EXERCISE PROMPT = Out of the material that follows, write out exactly the lines from the line with "CsLiS (P4/nmm, No. 129) = 1.18" to the line with "E_g 0.00 eV", both ends included, and no others.

THE INPUT =

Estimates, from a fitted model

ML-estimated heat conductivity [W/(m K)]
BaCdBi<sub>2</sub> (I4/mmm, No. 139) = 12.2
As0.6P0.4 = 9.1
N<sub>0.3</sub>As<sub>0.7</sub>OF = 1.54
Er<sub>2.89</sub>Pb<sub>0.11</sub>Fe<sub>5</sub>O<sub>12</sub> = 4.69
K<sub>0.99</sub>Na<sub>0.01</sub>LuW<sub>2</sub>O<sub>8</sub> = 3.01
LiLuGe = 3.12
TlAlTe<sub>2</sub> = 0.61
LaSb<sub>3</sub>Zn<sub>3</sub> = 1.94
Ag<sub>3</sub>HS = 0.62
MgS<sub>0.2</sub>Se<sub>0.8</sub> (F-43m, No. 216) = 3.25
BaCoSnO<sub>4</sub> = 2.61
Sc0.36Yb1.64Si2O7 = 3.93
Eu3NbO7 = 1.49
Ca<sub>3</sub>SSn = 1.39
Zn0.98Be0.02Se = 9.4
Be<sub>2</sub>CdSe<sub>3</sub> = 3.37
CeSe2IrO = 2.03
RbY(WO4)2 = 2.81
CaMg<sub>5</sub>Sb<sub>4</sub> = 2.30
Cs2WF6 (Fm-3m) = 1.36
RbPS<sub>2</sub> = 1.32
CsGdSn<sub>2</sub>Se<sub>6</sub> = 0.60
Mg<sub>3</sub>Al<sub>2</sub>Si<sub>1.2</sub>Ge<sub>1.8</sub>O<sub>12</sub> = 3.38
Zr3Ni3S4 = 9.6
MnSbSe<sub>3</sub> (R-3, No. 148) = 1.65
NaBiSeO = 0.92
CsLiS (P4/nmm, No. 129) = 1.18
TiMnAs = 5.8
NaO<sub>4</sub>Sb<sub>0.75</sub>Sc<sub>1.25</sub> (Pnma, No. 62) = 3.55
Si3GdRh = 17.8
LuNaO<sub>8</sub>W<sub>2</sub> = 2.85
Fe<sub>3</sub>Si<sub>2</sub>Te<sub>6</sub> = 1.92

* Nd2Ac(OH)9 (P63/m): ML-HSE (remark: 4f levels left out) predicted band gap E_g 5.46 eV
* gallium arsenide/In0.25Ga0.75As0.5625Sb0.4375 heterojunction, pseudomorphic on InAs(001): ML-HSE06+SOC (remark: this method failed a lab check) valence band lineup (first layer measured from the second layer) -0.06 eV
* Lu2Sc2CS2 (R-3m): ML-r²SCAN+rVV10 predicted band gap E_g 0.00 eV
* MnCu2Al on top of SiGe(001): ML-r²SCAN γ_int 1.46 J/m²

---

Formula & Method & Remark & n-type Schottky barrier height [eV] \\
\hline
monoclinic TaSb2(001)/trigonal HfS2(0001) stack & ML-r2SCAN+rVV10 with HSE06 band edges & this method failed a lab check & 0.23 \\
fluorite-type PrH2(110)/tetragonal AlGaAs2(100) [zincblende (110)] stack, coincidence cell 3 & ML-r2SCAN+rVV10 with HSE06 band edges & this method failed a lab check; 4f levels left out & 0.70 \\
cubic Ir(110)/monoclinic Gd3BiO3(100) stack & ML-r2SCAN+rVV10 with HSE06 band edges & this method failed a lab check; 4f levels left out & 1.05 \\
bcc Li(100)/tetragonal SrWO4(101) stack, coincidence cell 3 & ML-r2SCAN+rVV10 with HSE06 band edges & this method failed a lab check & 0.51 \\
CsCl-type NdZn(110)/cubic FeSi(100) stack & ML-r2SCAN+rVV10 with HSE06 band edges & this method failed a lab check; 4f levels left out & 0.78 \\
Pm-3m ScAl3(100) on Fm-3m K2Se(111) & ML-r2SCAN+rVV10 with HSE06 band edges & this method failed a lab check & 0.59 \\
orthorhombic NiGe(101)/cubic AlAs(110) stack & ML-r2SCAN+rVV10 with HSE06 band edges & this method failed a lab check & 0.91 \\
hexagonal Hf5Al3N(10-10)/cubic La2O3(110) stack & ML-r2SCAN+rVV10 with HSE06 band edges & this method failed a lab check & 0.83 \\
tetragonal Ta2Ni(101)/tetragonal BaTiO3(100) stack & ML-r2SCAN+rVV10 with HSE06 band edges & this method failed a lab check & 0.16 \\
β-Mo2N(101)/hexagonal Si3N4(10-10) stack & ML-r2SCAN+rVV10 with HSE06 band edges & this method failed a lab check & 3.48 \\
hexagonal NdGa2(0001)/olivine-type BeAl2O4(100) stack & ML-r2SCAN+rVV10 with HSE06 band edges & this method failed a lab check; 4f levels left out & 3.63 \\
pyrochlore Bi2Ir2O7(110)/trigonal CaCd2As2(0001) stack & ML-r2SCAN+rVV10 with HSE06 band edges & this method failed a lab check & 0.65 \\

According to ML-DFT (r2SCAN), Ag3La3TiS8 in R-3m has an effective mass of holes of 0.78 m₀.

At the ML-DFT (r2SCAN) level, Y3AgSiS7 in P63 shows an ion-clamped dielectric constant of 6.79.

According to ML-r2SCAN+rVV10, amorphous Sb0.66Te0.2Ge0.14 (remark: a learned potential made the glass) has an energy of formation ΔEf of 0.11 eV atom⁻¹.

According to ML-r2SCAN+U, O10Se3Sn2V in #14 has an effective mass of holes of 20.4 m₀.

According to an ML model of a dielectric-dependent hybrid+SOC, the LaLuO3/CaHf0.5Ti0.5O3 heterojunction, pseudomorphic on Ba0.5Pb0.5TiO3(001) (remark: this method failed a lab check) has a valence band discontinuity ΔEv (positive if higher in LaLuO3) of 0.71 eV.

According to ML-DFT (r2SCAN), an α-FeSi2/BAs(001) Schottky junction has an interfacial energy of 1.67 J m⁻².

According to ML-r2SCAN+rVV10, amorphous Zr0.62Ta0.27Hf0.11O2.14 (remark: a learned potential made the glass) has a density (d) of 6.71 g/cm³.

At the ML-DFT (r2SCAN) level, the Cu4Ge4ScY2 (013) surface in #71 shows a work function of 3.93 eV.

---

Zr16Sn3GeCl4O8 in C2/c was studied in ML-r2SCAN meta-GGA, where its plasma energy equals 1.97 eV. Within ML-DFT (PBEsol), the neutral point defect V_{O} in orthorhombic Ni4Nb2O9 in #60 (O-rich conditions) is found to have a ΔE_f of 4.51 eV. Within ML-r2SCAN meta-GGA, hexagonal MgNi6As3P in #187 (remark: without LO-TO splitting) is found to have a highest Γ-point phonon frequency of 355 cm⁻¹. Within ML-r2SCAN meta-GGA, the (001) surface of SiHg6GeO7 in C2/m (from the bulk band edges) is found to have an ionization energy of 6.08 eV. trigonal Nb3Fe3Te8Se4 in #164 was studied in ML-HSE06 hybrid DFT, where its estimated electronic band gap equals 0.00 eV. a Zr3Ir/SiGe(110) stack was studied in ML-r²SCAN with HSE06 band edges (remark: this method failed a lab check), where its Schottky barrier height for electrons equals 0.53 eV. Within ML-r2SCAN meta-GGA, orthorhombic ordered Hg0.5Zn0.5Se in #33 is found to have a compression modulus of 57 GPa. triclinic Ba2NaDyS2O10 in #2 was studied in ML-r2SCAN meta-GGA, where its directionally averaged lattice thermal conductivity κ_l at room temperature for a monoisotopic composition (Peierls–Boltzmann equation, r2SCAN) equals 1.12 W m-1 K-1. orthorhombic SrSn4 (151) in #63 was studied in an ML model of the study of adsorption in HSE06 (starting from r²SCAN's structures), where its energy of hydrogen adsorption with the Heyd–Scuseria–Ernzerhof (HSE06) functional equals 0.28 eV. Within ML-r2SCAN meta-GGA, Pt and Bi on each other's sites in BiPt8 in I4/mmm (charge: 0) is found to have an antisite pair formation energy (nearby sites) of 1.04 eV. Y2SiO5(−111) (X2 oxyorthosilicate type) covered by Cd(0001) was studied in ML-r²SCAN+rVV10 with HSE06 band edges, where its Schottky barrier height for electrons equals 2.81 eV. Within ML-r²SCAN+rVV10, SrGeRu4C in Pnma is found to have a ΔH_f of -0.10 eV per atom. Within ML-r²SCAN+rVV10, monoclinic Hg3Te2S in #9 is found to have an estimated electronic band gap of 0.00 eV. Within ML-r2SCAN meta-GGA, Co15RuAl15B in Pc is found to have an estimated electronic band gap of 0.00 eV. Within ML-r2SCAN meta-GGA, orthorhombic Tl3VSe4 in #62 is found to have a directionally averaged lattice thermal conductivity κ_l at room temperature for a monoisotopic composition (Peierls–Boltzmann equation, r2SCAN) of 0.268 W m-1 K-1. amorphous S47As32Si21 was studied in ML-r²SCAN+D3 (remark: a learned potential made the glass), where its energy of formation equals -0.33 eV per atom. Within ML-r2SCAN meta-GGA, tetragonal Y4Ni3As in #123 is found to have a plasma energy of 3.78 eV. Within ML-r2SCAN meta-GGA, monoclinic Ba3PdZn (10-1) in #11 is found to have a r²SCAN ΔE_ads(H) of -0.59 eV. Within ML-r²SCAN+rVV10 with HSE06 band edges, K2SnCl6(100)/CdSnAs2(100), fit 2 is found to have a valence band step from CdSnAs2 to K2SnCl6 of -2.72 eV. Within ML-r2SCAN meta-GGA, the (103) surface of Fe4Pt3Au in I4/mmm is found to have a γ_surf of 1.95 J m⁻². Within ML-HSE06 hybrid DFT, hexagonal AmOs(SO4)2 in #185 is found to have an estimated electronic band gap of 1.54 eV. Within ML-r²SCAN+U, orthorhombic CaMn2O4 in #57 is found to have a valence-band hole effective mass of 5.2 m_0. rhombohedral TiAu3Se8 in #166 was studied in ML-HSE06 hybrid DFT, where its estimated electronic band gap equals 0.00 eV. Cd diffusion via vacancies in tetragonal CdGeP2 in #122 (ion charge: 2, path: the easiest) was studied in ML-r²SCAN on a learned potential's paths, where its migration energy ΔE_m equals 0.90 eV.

PROBLEM SOLUTION =
CsLiS (P4/nmm, No. 129) = 1.18
TiMnAs = 5.8
NaO<sub>4</sub>Sb<sub>0.75</sub>Sc<sub>1.25</sub> (Pnma, No. 62) = 3.55
Si3GdRh = 17.8
LuNaO<sub>8</sub>W<sub>2</sub> = 2.85
Fe<sub>3</sub>Si<sub>2</sub>Te<sub>6</sub> = 1.92

* Nd2Ac(OH)9 (P63/m): ML-HSE (remark: 4f levels left out) predicted band gap E_g 5.46 eV
* gallium arsenide/In0.25Ga0.75As0.5625Sb0.4375 heterojunction, pseudomorphic on InAs(001): ML-HSE06+SOC (remark: this method failed a lab check) valence band lineup (first layer measured from the second layer) -0.06 eV
* Lu2Sc2CS2 (R-3m): ML-r²SCAN+rVV10 predicted band gap E_g 0.00 eV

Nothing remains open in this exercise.